▶ _Activity_
Every record below must be set down again exactly as given.

▶ _Records for processing_
DFT results

[a collision-limit estimate on ωB97M-V//PBE0-D3(BJ)] the gas-phase reaction SiMe2F2 → SiMe2F + F (remark: not checked against measurements): log10 of an upper bound on the high-pressure rate constant in s⁻¹ at 200 °C = -57.7, log10 of an upper bound on the high-pressure rate constant in s⁻¹ at 300 °C = -44.5, log10 of an upper bound on the high-pressure rate constant in s⁻¹ at 400 °C = -35.2
[HSE06] Si dangling bond (backed by two Si and one O) with P in place of the Si near the interface of HfO2/SiO2 on Si(001), distance from interface 1 0.6 Å, within Si, upper (001) face adjoining SiO2 (remark: one site in one model; this method missed its lab check): P-31 isotropic hyperfine constant (A_iso) on the maximum-spin atom, charge state +1 = 468.5 MHz
[r²SCAN] InGaZnO4 in a low-density amorphous state at 5.24 g/cm³, In atom (bonded to 5 O; 3.74 Å from the defect) at an O vacancy (charge 0; the missing O was bonded to 2 Ga and 1 Zn; nearest metals Ga at 1.6 Å, Ga at 1.7 Å, Zn at 2.6 Å, Ga at 3.3 Å and Zn at 3.5 Å) (remark: such values missed their lab check, which had only other elements; a learned potential made the glass): quadrupole coupling constant C_Q of ¹¹⁵In = -338 MHz, asymmetry parameter η of the electric field gradient tensor = 0.56
[PBEsol] H/Si(110) at 1 ML coverage (one H atop each surface Si), band of the rock of CH3 bonded to Si (mixed with the antisymmetric Si-C stretch of CH3 bonded to Si; the 2nd highest in wavenumber of 3 such; 2 modes per cell) at the reacting site after the step Si-H* + SiMe3(NMe2) → Si-SiMe3* + HNMe2, 1.3 nm² per periodic cell (remark: the product may have lower forms): intensity-weighted band center in the harmonic approximation = 726 cm-1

▶ _Written answer_
DFT results

[a collision-limit estimate on ωB97M-V//PBE0-D3(BJ)] the gas-phase reaction SiMe2F2 → SiMe2F + F (remark: not checked against measurements): log10 of an upper bound on the high-pressure rate constant in s⁻¹ at 200 °C = -57.7, log10 of an upper bound on the high-pressure rate constant in s⁻¹ at 300 °C = -44.5, log10 of an upper bound on the high-pressure rate constant in s⁻¹ at 400 °C = -35.2
[HSE06] Si dangling bond (backed by two Si and one O) with P in place of the Si near the interface of HfO2/SiO2 on Si(001), distance from interface 1 0.6 Å, within Si, upper (001) face adjoining SiO2 (remark: one site in one model; this method missed its lab check): P-31 isotropic hyperfine constant (A_iso) on the maximum-spin atom, charge state +1 = 468.5 MHz
[r²SCAN] InGaZnO4 in a low-density amorphous state at 5.24 g/cm³, In atom (bonded to 5 O; 3.74 Å from the defect) at an O vacancy (charge 0; the missing O was bonded to 2 Ga and 1 Zn; nearest metals Ga at 1.6 Å, Ga at 1.7 Å, Zn at 2.6 Å, Ga at 3.3 Å and Zn at 3.5 Å) (remark: such values missed their lab check, which had only other elements; a learned potential made the glass): quadrupole coupling constant C_Q of ¹¹⁵In = -338 MHz, asymmetry parameter η of the electric field gradient tensor = 0.56
[PBEsol] H/Si(110) at 1 ML coverage (one H atop each surface Si), band of the rock of CH3 bonded to Si (mixed with the antisymmetric Si-C stretch of CH3 bonded to Si; the 2nd highest in wavenumber of 3 such; 2 modes per cell) at the reacting site after the step Si-H* + SiMe3(NMe2) → Si-SiMe3* + HNMe2, 1.3 nm² per periodic cell (remark: the product may have lower forms): intensity-weighted band center in the harmonic approximation = 726 cm-1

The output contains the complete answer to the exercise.